WORK TO BE COMPLETED: The records beneath should be restated word for word.

(Beginning of ENTRIES PROVIDED)

{"compound": "ordered Cs₀.₂Rb₀.₂Li₀.₆I", "space_group": "Cm", "method": "DFT (LDA)", "remark": "doubtful: it includes the strain energy of another functional's geometry", "mixing enthalpy with respect to C2/m Cs₂Li₃I₅ and C2/m Rb₂Li₃I₅ [meV atom⁻¹]": 1.064}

ScYO$_3$ in P6$_3$/mmc, P = 6 GPa
functional: PBE
unit-cell edge length a: 3.565 Å
cell parameter along the c axis: 12.47 Å
mass per unit volume: 4.400 g/cm3
average distance from each atom to its closest neighbor: 2.163 Å
minimum first-shell distance around O: 2.058 Å
first-shell O bond distance (max.): 2.242 Å
experiment: ScYO3 (perovskite, Pnma) at ambient pressure: density 4.931 g/cm³ (from unit-cell volume)

KLaTiO$_4$ in P4/nmm
functional: PBEsol
ΔE$_f$: -3.11 eV per atom

Au$_2$P$_3$ in C2/m, uniaxially strained by -1.6% along [010]
functional: PBEsol
strain energy: 1.655 meV/atom
σ (uniaxial, tension positive): -1.732 GPa

GaSb, uniaxially strained by +3% along [001]
functional: PBE+D3(BJ)
atomic volume: 29.7 Å^3/atom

Bi2OSe2 (space group P4/nmm, tetragonal), temperature: 300, carriers: electrons, doping: 19 by phonons at Γ and the response to a field (r²SCAN+rVV10) -> polar phonon's effective energy 21 meV
β-As2Te3 (space group R-3m, rhombohedral) by phonons at Γ and the response to a field (r²SCAN+rVV10) -> polar phonon's effective energy 19 meV
Sr2CaBN3 (space group P4/mmm, tetragonal) by phonons at Γ and the response to a field (r²SCAN) -> polar phonon's effective energy 40 meV
Ag2ZnGeTe4 (space group I-4, tetragonal), temperature: 600, carriers: electrons, doping: 19 by r²SCAN -> polar phonon's effective energy 19 meV, longitudinal modulus, as AMSET was given it 68 GPa
CuVO4 (space group Imma, orthorhombic) by phonons at Γ and the response to a field (r²SCAN+U+rVV10) -> polar phonon's effective energy 44 meV
Ba3In4O9 (space group R32, rhombohedral) by phonons at Γ and the response to a field (r²SCAN+rVV10) -> polar phonon's effective energy 38 meV
2H-AgAlO2, temperature: 300, carriers: electrons, doping: 19 by r²SCAN -> polar phonon's effective energy 58 meV, longitudinal modulus, as AMSET was given it 258 GPa
Sr2SiS4 (space group P2_1/m, monoclinic) by phonons at Γ and the response to a field (r²SCAN+rVV10) -> polar phonon's effective energy 22 meV
LiCd2InSe4 (space group Pmn21), temperature: 300, carriers: holes, doping: 19 by r²SCAN -> polar phonon's effective energy 25 meV, longitudinal modulus, as AMSET was given it 60 GPa
Cu2HgSiSe2S2 (space group C2, monoclinic), temperature: 600, carriers: electrons, doping: 19 by r²SCAN -> polar phonon's effective energy 16 meV, longitudinal modulus, as AMSET was given it 110 GPa
TiSnO4 (space group Cmmm) by phonons at Γ and the response to a field (r²SCAN+U) -> polar phonon's effective energy 77 meV
CsK(ClO4)2 (space group R-3m, rhombohedral) by phonons at Γ and the response to a field (r²SCAN) -> polar phonon's effective energy 14 meV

(End of ENTRIES PROVIDED)

REPLY:
{"compound": "ordered Cs₀.₂Rb₀.₂Li₀.₆I", "space_group": "Cm", "method": "DFT (LDA)", "remark": "doubtful: it includes the strain energy of another functional's geometry", "mixing enthalpy with respect to C2/m Cs₂Li₃I₅ and C2/m Rb₂Li₃I₅ [meV atom⁻¹]": 1.064}

ScYO$_3$ in P6$_3$/mmc, P = 6 GPa
functional: PBE
unit-cell edge length a: 3.565 Å
cell parameter along the c axis: 12.47 Å
mass per unit volume: 4.400 g/cm3
average distance from each atom to its closest neighbor: 2.163 Å
minimum first-shell distance around O: 2.058 Å
first-shell O bond distance (max.): 2.242 Å
experiment: ScYO3 (perovskite, Pnma) at ambient pressure: density 4.931 g/cm³ (from unit-cell volume)

KLaTiO$_4$ in P4/nmm
functional: PBEsol
ΔE$_f$: -3.11 eV per atom

Au$_2$P$_3$ in C2/m, uniaxially strained by -1.6% along [010]
functional: PBEsol
strain energy: 1.655 meV/atom
σ (uniaxial, tension positive): -1.732 GPa

GaSb, uniaxially strained by +3% along [001]
functional: PBE+D3(BJ)
atomic volume: 29.7 Å^3/atom

Bi2OSe2 (space group P4/nmm, tetragonal), temperature: 300, carriers: electrons, doping: 19 by phonons at Γ and the response to a field (r²SCAN+rVV10) -> polar phonon's effective energy 21 meV
β-As2Te3 (space group R-3m, rhombohedral) by phonons at Γ and the response to a field (r²SCAN+rVV10) -> polar phonon's effective energy 19 meV
Sr2CaBN3 (space group P4/mmm, tetragonal) by phonons at Γ and the response to a field (r²SCAN) -> polar phonon's effective energy 40 meV
Ag2ZnGeTe4 (space group I-4, tetragonal), temperature: 600, carriers: electrons, doping: 19 by r²SCAN -> polar phonon's effective energy 19 meV, longitudinal modulus, as AMSET was given it 68 GPa
CuVO4 (space group Imma, orthorhombic) by phonons at Γ and the response to a field (r²SCAN+U+rVV10) -> polar phonon's effective energy 44 meV
Ba3In4O9 (space group R32, rhombohedral) by phonons at Γ and the response to a field (r²SCAN+rVV10) -> polar phonon's effective energy 38 meV
2H-AgAlO2, temperature: 300, carriers: electrons, doping: 19 by r²SCAN -> polar phonon's effective energy 58 meV, longitudinal modulus, as AMSET was given it 258 GPa
Sr2SiS4 (space group P2_1/m, monoclinic) by phonons at Γ and the response to a field (r²SCAN+rVV10) -> polar phonon's effective energy 22 meV
LiCd2InSe4 (space group Pmn21), temperature: 300, carriers: holes, doping: 19 by r²SCAN -> polar phonon's effective energy 25 meV, longitudinal modulus, as AMSET was given it 60 GPa
Cu2HgSiSe2S2 (space group C2, monoclinic), temperature: 600, carriers: electrons, doping: 19 by r²SCAN -> polar phonon's effective energy 16 meV, longitudinal modulus, as AMSET was given it 110 GPa
TiSnO4 (space group Cmmm) by phonons at Γ and the response to a field (r²SCAN+U) -> polar phonon's effective energy 77 meV
CsK(ClO4)2 (space group R-3m, rhombohedral) by phonons at Γ and the response to a field (r²SCAN) -> polar phonon's effective energy 14 meV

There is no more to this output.